● Instructions to follow
Retype, word for word, every line of the records below starting at the one that contains "unimolecular decomposition CuH⁻" and ending at the one that contains "gas-phase dissociation MoEtCl3⁺"; include both of those lines and nothing more.

● Data for review
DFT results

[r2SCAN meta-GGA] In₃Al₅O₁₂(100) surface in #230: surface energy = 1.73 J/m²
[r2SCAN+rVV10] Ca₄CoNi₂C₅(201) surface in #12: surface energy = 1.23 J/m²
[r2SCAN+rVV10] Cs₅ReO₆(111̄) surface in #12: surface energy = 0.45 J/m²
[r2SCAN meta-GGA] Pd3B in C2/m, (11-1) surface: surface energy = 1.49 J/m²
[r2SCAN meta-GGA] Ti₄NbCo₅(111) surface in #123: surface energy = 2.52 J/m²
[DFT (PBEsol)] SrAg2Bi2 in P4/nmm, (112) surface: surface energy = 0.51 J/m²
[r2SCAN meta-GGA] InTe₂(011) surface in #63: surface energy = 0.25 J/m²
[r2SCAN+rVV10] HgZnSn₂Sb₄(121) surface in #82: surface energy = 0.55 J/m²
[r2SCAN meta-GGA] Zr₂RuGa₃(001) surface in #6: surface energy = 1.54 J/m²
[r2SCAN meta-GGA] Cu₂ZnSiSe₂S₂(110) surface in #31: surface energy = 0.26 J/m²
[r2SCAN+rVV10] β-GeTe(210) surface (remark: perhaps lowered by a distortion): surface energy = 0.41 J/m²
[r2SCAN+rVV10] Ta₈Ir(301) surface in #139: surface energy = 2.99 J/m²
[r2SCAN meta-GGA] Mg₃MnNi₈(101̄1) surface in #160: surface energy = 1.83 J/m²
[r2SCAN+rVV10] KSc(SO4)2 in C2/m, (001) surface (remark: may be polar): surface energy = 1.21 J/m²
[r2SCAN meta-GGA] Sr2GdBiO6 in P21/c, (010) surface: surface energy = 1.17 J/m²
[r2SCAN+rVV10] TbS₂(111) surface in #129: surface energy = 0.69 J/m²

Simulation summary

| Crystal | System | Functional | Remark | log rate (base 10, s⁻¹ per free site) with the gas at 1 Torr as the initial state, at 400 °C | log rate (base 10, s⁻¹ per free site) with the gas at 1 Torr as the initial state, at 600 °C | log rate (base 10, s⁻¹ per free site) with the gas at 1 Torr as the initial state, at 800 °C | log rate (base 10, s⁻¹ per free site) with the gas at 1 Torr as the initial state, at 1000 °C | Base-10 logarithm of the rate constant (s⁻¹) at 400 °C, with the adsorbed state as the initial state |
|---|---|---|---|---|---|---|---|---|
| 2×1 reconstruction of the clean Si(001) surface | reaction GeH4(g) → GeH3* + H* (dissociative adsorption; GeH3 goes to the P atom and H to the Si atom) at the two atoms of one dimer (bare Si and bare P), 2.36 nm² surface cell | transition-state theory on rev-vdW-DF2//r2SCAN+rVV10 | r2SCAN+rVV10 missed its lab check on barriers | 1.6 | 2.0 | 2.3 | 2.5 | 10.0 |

==

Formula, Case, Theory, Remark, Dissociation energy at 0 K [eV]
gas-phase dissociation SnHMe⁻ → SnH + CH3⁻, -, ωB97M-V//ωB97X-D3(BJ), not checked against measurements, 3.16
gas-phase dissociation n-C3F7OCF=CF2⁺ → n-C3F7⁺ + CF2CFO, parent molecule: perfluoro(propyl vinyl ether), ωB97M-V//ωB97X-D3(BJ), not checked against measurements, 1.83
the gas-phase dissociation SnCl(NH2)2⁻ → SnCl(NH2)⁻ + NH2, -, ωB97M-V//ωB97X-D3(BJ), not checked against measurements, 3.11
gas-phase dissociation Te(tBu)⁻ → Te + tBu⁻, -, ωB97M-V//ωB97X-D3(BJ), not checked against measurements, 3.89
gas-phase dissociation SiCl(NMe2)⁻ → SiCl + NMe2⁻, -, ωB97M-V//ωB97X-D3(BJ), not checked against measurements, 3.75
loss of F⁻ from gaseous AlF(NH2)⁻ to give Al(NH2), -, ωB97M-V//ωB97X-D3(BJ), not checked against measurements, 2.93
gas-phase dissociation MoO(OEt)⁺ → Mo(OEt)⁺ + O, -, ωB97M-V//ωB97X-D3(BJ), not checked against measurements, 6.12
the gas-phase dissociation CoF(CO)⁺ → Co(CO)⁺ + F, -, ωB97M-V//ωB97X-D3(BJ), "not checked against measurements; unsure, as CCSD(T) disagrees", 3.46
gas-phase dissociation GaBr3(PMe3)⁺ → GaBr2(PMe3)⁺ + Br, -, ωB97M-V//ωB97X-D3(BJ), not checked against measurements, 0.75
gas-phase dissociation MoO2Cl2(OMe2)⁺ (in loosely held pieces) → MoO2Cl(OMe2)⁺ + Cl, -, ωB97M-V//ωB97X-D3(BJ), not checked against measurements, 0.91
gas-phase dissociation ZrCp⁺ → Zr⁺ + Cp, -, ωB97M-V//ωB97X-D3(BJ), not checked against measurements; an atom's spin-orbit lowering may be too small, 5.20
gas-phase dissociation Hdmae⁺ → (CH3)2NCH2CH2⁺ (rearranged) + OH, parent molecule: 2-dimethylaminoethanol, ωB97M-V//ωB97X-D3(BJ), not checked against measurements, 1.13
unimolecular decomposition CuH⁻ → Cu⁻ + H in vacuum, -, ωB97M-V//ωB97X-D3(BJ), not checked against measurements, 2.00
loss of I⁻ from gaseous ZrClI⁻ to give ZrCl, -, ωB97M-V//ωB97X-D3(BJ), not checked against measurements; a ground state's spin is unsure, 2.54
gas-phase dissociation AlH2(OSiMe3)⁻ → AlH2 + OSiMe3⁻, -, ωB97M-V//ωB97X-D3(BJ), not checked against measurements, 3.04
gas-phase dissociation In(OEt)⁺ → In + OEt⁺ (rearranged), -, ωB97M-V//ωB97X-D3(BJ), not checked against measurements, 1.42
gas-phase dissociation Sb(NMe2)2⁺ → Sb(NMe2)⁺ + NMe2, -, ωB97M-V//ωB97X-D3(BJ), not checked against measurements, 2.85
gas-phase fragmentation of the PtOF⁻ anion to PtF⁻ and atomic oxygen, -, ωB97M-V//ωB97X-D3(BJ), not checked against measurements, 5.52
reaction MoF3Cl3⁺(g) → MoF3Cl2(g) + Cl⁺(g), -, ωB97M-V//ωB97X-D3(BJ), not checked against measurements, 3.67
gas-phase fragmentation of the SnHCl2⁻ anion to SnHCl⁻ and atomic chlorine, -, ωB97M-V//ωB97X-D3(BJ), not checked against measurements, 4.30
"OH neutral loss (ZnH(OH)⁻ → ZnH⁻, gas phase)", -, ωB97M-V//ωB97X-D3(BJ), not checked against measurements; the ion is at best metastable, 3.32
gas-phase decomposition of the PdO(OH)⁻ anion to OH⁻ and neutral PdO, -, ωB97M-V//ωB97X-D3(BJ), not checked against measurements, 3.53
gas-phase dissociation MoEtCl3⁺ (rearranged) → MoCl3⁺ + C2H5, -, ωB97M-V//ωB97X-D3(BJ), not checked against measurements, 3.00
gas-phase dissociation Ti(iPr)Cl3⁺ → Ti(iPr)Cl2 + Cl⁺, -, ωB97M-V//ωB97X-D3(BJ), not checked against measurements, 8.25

● Reply to the task
unimolecular decomposition CuH⁻ → Cu⁻ + H in vacuum, -, ωB97M-V//ωB97X-D3(BJ), not checked against measurements, 2.00
loss of I⁻ from gaseous ZrClI⁻ to give ZrCl, -, ωB97M-V//ωB97X-D3(BJ), not checked against measurements; a ground state's spin is unsure, 2.54
gas-phase dissociation AlH2(OSiMe3)⁻ → AlH2 + OSiMe3⁻, -, ωB97M-V//ωB97X-D3(BJ), not checked against measurements, 3.04
gas-phase dissociation In(OEt)⁺ → In + OEt⁺ (rearranged), -, ωB97M-V//ωB97X-D3(BJ), not checked against measurements, 1.42
gas-phase dissociation Sb(NMe2)2⁺ → Sb(NMe2)⁺ + NMe2, -, ωB97M-V//ωB97X-D3(BJ), not checked against measurements, 2.85
gas-phase fragmentation of the PtOF⁻ anion to PtF⁻ and atomic oxygen, -, ωB97M-V//ωB97X-D3(BJ), not checked against measurements, 5.52
reaction MoF3Cl3⁺(g) → MoF3Cl2(g) + Cl⁺(g), -, ωB97M-V//ωB97X-D3(BJ), not checked against measurements, 3.67
gas-phase fragmentation of the SnHCl2⁻ anion to SnHCl⁻ and atomic chlorine, -, ωB97M-V//ωB97X-D3(BJ), not checked against measurements, 4.30
"OH neutral loss (ZnH(OH)⁻ → ZnH⁻, gas phase)", -, ωB97M-V//ωB97X-D3(BJ), not checked against measurements; the ion is at best metastable, 3.32
gas-phase decomposition of the PdO(OH)⁻ anion to OH⁻ and neutral PdO, -, ωB97M-V//ωB97X-D3(BJ), not checked against measurements, 3.53
gas-phase dissociation MoEtCl3⁺ (rearranged) → MoCl3⁺ + C2H5, -, ωB97M-V//ωB97X-D3(BJ), not checked against measurements, 3.00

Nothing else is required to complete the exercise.